- _Your objective_: Write the entries out exactly, with the final line being the one containing "DD-PBE0 predicts that".

━━ Working data

ωB97M-V//ωB97X-D3(BJ) gives the gas-phase dissociative electron attachment e⁻ + Ta(NMe2)3 → Ta(NMe2)2⁻ + NMe2 (remark: not checked against measurements) a thermochemical threshold energy at 0 K of 3.58 eV.

transition-state theory on r²SCAN+rVV10 (no better than guessing on published processes) gives the initial uptake of (cyclopentadienyl)tris(dimethylamido)hafnium after the inhibitor methanethiol (100 Pa; a full layer wherever it stays) on bare Cu(111) vs. a-HfO2 (6.7 OH/nm²) (partial pressure of the precursor: 10 Pa) (remark: this method missed its lab check on sticking probabilities; first steps on ideal surfaces, not a film's selectivity; one patch of a glass that a learned potential made; the limits are for a further step that takes 1 s or no time; this approach missed its lab check on selectivity; uptake on HfO2 may be too low) a lower limit of log10 of the uptake rate on Cu(111) over that on HfO2 (150 °C) of -15.8 and a upper limit of log10 of the uptake rate on Cu(111) over that on HfO2 (150 °C) of -2.0.

ωB97M-V//r²SCAN+rVV10 predicts that the reaction O-H* + Hf(NO3)4 → O-Hf(NO3)3* + HNO3 on OH-terminated amorphous Al2O3 (7.2 OH nm⁻²) (surface cell area 1.11 nm²) (remark: r2SCAN+rVV10 missed its lab check on barriers; one patch of a glass that a learned potential made; other bonds change too; the slab has a lower form) has a transition-state energy (relative to the separated reactants) of -1.28 eV.

DD-PBE0 predicts that N on O's site in amorphous In-Ga-Zn oxide (In:Ga:Zn = 3:2:1) (at an O site originally bonded to Ga at 1.88 Å, Zn at 2.15 Å, In at 2.17 Å, Ga at 2.25 Å, Fermi level at the conduction band minimum, against ½N2 and ½O2) (remark: a learned potential made the glass; not checked against measurements, and a related check on crystals missed; one site in one model) has a formation energy (charge +1) of 6.15 eV and a formation energy (charge -1) of 3.00 eV.

optB86b-vdW on r²SCAN geometries predicts that W impurity in Ti5Si3 (space group P63/mcm, no. 193) (chemical potentials bounded by the elemental phases or spontaneous vacancy formation, competing compounds not considered) (remark: the same calculation in r2SCAN missed its lab check) has an equilibrium activation energy of diffusion by Ti vacancies, from its most stable site (Ti-rich) of 5.82 eV and an equilibrium activation energy of diffusion by Ti vacancies, from its most stable site (Si-rich) of 4.58 eV.

harmonic transition-state theory on r²SCAN+rVV10//rev-vdW-DF2 predicts that the reaction AlF2* → AlF* + F* on Rh(111) (remark: the same calculation in rev-vdW-DF2 missed its lab check on barriers; the slab's lower magnetic state isn't used) has a log10 of the forward rate constant in s⁻¹ (200 °C) of -0.5, a log10 of the forward rate constant in s⁻¹ (300 °C) of 1.8, a log10 of the forward rate constant in s⁻¹ (400 °C) of 3.4 and a log10 of the backward rate constant in s⁻¹ (300 °C, per site at unit coverages) of 10.7.

RPBE-D3(0) on r²SCAN+rVV10 geometries predicts that one H2 molecule on free-standing graphene with a six-atom hole (one ring) whose 6 rim atoms are replaced by N (remark: r2SCAN+rVV10 missed its lab check on the few such cases measured; the molecule can also react with the sheet) has an adsorption energy (in its physisorption well, negative if bound) of -0.100 eV.

r²SCAN+rVV10 predicts that H2O adsorbed on a full inhibitor layer of butylphosphonic acid (bound by BuPO3H2 → PC4H10O3* + ½ H2; 5.4 per nm²) on bare W(110) (1.48 nm² cell) has a change in the cell's dipole moment on adsorption (positive if its positive end points outward) of -0.04 e Å, a change in work function on adsorption of 0.04 eV, a zero-point correction to the adsorption energy of 0.12 eV and a harmonic entropy of adsorption (250 °C, 1 bar) of -176 J/(mol K).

━━━━

- _Solution to this task_:
ωB97M-V//ωB97X-D3(BJ) gives the gas-phase dissociative electron attachment e⁻ + Ta(NMe2)3 → Ta(NMe2)2⁻ + NMe2 (remark: not checked against measurements) a thermochemical threshold energy at 0 K of 3.58 eV.

transition-state theory on r²SCAN+rVV10 (no better than guessing on published processes) gives the initial uptake of (cyclopentadienyl)tris(dimethylamido)hafnium after the inhibitor methanethiol (100 Pa; a full layer wherever it stays) on bare Cu(111) vs. a-HfO2 (6.7 OH/nm²) (partial pressure of the precursor: 10 Pa) (remark: this method missed its lab check on sticking probabilities; first steps on ideal surfaces, not a film's selectivity; one patch of a glass that a learned potential made; the limits are for a further step that takes 1 s or no time; this approach missed its lab check on selectivity; uptake on HfO2 may be too low) a lower limit of log10 of the uptake rate on Cu(111) over that on HfO2 (150 °C) of -15.8 and a upper limit of log10 of the uptake rate on Cu(111) over that on HfO2 (150 °C) of -2.0.

ωB97M-V//r²SCAN+rVV10 predicts that the reaction O-H* + Hf(NO3)4 → O-Hf(NO3)3* + HNO3 on OH-terminated amorphous Al2O3 (7.2 OH nm⁻²) (surface cell area 1.11 nm²) (remark: r2SCAN+rVV10 missed its lab check on barriers; one patch of a glass that a learned potential made; other bonds change too; the slab has a lower form) has a transition-state energy (relative to the separated reactants) of -1.28 eV.

DD-PBE0 predicts that N on O's site in amorphous In-Ga-Zn oxide (In:Ga:Zn = 3:2:1) (at an O site originally bonded to Ga at 1.88 Å, Zn at 2.15 Å, In at 2.17 Å, Ga at 2.25 Å, Fermi level at the conduction band minimum, against ½N2 and ½O2) (remark: a learned potential made the glass; not checked against measurements, and a related check on crystals missed; one site in one model) has a formation energy (charge +1) of 6.15 eV and a formation energy (charge -1) of 3.00 eV.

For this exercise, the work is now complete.